[Work to be completed] From the line containing "Si 0 8.123 10.57" to the end of the records below, output each line exactly; include both ends and nothing else.

Segment Open

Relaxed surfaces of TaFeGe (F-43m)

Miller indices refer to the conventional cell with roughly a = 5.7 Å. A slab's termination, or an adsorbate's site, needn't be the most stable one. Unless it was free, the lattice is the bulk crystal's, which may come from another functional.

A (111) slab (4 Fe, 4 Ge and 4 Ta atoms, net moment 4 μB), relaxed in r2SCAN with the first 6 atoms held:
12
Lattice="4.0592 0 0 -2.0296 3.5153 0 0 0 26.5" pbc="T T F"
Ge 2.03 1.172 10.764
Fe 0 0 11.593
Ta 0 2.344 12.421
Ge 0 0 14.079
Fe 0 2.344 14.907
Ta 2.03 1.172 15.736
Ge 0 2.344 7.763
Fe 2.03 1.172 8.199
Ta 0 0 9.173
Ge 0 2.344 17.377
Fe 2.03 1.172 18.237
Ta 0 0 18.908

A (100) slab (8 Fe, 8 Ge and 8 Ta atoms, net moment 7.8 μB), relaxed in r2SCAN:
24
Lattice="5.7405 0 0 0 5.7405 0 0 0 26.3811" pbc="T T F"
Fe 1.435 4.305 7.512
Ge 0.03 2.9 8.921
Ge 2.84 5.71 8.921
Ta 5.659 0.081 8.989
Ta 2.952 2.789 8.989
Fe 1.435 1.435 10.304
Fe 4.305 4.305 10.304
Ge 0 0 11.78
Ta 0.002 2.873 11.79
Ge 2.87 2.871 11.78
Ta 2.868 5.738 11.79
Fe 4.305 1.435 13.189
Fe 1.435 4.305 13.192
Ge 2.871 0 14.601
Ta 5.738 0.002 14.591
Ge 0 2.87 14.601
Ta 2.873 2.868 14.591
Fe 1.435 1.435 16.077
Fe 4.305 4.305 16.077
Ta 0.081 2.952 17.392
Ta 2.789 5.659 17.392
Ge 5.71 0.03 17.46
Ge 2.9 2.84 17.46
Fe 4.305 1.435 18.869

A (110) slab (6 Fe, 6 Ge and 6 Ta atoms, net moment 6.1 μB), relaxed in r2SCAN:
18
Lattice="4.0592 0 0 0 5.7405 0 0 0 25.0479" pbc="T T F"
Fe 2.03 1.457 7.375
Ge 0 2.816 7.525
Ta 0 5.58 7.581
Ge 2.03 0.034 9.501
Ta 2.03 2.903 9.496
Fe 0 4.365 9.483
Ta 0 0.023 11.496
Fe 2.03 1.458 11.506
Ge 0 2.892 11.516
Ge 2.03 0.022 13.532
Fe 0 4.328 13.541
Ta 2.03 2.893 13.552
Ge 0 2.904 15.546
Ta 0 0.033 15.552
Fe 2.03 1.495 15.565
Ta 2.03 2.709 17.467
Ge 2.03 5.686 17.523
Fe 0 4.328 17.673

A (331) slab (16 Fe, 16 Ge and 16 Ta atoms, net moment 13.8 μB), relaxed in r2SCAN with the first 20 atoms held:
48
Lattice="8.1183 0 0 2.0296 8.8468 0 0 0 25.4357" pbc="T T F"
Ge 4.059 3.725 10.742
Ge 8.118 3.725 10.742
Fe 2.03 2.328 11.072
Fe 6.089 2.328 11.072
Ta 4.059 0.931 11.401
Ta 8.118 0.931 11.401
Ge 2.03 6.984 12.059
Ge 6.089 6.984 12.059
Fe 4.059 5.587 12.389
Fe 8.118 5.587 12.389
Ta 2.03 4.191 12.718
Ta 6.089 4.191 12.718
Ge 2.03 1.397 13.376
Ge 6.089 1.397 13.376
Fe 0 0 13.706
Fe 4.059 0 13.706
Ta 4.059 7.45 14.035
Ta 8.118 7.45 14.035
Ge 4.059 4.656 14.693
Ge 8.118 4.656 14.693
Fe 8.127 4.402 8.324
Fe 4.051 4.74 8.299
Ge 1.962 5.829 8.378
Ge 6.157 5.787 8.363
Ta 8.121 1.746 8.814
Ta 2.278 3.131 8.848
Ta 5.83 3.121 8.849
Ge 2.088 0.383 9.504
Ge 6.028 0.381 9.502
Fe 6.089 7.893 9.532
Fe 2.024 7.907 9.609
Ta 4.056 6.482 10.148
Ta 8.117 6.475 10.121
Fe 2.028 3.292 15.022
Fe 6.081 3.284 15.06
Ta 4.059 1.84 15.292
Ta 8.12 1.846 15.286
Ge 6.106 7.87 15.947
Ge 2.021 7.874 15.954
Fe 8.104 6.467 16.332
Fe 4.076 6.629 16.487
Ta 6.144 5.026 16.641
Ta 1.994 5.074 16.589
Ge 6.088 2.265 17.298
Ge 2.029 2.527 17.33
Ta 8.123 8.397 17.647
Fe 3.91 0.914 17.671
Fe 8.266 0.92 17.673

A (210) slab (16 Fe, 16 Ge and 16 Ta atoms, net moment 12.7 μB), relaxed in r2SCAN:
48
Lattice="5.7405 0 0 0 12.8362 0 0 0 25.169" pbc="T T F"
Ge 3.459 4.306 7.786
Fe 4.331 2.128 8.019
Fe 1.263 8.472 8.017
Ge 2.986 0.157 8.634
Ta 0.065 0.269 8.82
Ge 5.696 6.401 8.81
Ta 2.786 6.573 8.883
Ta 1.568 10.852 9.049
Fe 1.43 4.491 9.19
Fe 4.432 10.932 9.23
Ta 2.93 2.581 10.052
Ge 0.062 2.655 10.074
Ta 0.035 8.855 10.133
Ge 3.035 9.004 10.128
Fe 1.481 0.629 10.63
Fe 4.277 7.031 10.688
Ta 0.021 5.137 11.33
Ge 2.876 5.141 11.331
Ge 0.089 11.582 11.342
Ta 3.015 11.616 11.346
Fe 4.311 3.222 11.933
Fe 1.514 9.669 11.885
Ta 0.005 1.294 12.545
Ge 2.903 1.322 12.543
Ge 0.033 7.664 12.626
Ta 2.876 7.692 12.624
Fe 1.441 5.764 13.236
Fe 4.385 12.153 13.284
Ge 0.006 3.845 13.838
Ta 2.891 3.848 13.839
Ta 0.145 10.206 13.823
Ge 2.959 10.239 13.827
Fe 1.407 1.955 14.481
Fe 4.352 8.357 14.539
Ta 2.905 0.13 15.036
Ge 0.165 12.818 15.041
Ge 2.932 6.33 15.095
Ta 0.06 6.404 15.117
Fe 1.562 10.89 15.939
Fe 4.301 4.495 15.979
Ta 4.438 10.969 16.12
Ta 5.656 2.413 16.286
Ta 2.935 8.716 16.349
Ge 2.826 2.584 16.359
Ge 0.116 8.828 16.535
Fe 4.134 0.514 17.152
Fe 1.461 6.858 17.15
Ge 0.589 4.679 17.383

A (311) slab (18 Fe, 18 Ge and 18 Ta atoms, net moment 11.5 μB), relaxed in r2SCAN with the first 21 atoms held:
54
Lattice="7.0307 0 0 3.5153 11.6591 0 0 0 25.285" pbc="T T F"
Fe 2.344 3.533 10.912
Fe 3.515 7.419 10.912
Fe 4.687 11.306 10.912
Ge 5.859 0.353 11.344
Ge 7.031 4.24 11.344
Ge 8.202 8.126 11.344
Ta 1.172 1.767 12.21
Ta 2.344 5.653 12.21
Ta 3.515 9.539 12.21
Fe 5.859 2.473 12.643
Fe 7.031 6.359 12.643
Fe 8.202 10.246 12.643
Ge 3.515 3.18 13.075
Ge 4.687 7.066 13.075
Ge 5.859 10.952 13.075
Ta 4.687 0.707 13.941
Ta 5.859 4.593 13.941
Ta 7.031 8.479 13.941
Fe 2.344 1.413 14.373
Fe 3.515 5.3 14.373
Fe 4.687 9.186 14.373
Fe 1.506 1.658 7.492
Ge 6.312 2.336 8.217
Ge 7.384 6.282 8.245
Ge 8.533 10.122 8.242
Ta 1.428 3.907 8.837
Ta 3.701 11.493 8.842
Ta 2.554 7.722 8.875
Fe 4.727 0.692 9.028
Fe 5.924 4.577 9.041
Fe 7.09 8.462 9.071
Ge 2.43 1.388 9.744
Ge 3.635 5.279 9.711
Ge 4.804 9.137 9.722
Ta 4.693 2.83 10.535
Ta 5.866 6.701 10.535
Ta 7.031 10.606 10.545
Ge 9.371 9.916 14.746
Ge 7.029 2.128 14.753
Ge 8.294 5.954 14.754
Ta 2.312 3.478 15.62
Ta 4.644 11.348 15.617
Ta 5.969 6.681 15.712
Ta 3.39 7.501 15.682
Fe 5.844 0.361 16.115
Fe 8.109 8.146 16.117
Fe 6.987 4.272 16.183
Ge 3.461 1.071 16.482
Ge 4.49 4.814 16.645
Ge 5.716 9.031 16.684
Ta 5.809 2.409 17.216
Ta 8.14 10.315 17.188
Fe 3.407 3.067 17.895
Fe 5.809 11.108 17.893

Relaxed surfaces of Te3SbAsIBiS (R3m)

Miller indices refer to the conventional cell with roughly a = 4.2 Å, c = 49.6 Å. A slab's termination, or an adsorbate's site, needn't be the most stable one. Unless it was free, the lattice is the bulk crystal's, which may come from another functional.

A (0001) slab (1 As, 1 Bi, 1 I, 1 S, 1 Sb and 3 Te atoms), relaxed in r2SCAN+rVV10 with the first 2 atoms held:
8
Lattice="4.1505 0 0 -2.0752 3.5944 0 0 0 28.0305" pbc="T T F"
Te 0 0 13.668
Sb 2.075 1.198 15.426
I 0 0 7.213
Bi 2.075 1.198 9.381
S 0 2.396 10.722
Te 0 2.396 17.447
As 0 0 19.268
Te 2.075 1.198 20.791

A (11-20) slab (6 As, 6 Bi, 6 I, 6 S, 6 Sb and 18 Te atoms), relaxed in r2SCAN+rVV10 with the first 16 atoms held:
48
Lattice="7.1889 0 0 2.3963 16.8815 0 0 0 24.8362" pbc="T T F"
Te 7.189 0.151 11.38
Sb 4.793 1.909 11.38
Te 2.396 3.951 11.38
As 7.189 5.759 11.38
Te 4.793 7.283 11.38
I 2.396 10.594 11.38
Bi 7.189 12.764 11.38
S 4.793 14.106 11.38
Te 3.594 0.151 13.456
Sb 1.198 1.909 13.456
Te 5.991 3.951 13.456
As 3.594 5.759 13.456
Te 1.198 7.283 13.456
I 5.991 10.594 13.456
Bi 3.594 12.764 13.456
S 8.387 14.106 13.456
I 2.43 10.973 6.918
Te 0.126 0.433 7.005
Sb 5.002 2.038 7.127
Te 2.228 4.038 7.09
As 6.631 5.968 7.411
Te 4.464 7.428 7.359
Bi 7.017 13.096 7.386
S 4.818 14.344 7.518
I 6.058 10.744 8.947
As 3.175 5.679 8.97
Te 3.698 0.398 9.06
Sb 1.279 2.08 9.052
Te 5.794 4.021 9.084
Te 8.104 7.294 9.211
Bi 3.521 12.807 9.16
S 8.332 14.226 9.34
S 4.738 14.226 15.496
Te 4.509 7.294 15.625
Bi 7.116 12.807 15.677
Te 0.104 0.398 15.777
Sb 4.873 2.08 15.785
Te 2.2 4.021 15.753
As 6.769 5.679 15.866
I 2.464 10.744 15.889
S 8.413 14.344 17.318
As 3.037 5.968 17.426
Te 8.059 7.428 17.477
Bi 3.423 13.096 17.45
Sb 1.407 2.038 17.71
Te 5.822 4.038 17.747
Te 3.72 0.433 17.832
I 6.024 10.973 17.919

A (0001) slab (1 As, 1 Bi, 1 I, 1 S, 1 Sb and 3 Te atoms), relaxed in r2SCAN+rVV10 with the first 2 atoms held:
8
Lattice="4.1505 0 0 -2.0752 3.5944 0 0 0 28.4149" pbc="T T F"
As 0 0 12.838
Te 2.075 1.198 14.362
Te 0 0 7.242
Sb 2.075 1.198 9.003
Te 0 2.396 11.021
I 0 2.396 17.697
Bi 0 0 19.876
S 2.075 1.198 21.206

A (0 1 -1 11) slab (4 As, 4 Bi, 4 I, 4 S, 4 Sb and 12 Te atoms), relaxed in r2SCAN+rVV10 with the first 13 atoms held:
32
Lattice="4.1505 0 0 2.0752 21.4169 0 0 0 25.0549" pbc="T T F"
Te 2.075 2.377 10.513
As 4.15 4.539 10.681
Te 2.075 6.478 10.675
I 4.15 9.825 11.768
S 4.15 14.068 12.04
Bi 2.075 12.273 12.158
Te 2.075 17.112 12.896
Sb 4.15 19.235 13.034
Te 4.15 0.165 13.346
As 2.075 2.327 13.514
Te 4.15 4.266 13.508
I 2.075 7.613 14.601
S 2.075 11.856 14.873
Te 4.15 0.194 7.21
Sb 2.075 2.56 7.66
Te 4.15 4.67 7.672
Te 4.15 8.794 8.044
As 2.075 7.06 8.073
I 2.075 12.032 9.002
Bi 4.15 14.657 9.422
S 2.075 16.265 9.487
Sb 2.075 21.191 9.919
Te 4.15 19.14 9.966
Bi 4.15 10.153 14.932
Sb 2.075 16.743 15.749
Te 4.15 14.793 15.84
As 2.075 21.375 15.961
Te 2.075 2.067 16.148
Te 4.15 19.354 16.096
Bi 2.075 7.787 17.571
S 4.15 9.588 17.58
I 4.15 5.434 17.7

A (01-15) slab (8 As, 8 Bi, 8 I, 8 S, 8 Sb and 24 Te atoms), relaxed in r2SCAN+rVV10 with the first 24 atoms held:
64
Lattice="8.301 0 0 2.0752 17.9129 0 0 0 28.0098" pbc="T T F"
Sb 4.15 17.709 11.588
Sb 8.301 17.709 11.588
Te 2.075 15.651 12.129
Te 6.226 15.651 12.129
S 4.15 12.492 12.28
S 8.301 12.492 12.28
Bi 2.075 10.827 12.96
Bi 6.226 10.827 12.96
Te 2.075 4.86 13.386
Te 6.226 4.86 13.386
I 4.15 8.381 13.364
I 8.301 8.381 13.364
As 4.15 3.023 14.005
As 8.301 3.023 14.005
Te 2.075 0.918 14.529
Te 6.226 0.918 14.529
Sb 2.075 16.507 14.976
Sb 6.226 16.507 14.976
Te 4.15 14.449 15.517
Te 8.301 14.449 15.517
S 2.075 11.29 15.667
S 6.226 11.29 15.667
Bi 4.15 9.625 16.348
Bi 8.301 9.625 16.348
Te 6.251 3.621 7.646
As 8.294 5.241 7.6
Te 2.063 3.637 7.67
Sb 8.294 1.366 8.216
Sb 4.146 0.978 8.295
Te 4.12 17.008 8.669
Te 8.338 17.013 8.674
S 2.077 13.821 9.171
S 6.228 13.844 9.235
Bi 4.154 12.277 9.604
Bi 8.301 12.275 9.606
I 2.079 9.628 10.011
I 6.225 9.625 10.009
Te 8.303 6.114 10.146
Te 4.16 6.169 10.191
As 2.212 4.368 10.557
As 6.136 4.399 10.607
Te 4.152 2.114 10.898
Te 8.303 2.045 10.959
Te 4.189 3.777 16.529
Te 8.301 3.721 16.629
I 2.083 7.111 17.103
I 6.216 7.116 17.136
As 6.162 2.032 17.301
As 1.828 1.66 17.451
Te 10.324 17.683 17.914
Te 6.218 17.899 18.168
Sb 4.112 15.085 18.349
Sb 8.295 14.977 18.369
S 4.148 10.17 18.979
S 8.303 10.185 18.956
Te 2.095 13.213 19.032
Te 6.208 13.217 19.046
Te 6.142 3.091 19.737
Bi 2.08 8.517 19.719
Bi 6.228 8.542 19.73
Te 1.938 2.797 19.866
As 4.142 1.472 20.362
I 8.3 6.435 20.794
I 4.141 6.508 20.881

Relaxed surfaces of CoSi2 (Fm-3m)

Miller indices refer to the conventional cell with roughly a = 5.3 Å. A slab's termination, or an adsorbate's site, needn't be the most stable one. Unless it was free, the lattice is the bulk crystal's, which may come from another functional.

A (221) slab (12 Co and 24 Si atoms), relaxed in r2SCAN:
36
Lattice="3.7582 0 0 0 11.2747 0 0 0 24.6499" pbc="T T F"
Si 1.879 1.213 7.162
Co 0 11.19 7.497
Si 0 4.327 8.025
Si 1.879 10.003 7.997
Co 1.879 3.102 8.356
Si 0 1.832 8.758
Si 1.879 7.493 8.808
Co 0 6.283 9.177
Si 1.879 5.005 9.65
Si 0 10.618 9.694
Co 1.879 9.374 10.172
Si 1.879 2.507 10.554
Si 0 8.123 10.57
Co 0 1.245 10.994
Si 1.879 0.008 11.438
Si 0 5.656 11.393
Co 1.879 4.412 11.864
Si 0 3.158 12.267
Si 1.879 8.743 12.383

Segment Closed

[Your response]
Si 0 8.123 10.57
Co 0 1.245 10.994
Si 1.879 0.008 11.438
Si 0 5.656 11.393
Co 1.879 4.412 11.864
Si 0 3.158 12.267
Si 1.879 8.743 12.383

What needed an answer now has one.